[Exercise brief]
Every line from the one containing "Task: estimate the ML-r2SCAN+U" to the end of the records below, written out word for word, is the whole answer.

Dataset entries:

= = = =

Learned estimates of DFT results for known or invented materials

Q: What does ML-r2SCAN and r2SCAN+rVV10 give for BaTiO₄ (Pna2₁, no. 33)?
A: The ε∞ is 3.71.

Q: What does ML-r2SCAN+rVV10 with HSE06 band edges give for monolayer BiOI on CoSi2(111) (remark: this method failed a lab check)?
A: The φBn is 0.06 eV.

Task: estimate the ML-r2SCAN with HSE06 band edges result for a substitutional W impurity at the Mg site (W_Mg) in V₂Mg₂O₇ (P2₁/c, no. 14) (remark: further charges may be stable).
Answer: acceptor level (-/0) above Ev 4.18 eV

Q: What does an ML model of a dielectric-dependent hybrid+SOC give for the CaZrO₃/Sr₀.₅Ca₀.₅HfO₃ heterojunction, pseudomorphic on Sr₀.₅Pb₀.₅Zr₀.₇₅Ge₀.₂₅O₃(001) (remark: this method failed a lab check)?
A: The Ec(Sr₀.₅Ca₀.₅HfO₃) - Ec(CaZrO₃) is 0.30 eV.

Task: estimate the ML model of the study of a defect (r2SCAN, against HSE06's band edges, with one trapped carrier's self-interaction removed) result for Cl on O's site in P2O5 (P212121) (remark: further charges may be stable).
Answer: energy of formation of the defect with the Fermi energy at the gap centre, in the growth limit that favours it 1.74 eV

Q: What does ML-r2SCAN give for a-BaO-MgO-Ga₂O₃ (37.8 mol% MgO and 8.1 mol% Ga₂O₃, balance BaO) (remark: a learned potential made the glass)?
A: The εs is 14.5.

Q: What does ML-r2SCAN give for Rh in Ta at 600 K?
A: The GB segregation free energy is -0.60 eV.

Q: What does ML-r2SCAN give for BaLaAg2Os (I-4m2)?
A: The estimated band gap Eg is 0.00 eV.

Q: What does ML-r2SCAN give for a neutral vacancy on the Cr sublattice (v_Cr) in Pd₈CrV₂ (C2/m, no. 12) (Cr-rich)?
A: The defect formation enthalpy ΔHf is 1.53 eV.

Task: estimate the ML-r2SCAN result for FeO₂ (Pbca, no. 61).
Answer: B0 172 GPa

Task: estimate the ML-r2SCAN result for Ga₂AsSb(110) contacted by YH₂.
Answer: interface energy per unit area 0.01 J m⁻²

Q: What does ML-r2SCAN give for Ga₂HgSe₃ (C2/m, no. 12)?
A: The ε_elec from r2SCAN is 6.71.

Task: estimate the ML-RPBE result for the (201) surface of Co2Ir5 (C2/c).
Answer: E_ads of OH (RPBE) 0.28 eV

Task: estimate the ML-r2SCAN result for Ga₄Zn₇Mg₃ (C2/m, no. 12).
Answer: plasma frequency 5.87 eV

Task: estimate the ML-r2SCAN+U result for NbSnO₄ (Cm, no. 8) (at 300 K).
Answer: phonon thermal conductivity of the isotopically pure crystal 3.6 W/m·K

Task: estimate the ML-r2SCAN result for AlInLi₂Se₄ (I-4, no. 82) (remark: without LO-TO splitting).
Answer: ω_max(Γ) 401 cm^-1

= = = =

[Solved exercise]
Task: estimate the ML-r2SCAN+U result for NbSnO₄ (Cm, no. 8) (at 300 K).
Answer: phonon thermal conductivity of the isotopically pure crystal 3.6 W/m·K

Task: estimate the ML-r2SCAN result for AlInLi₂Se₄ (I-4, no. 82) (remark: without LO-TO splitting).
Answer: ω_max(Γ) 401 cm^-1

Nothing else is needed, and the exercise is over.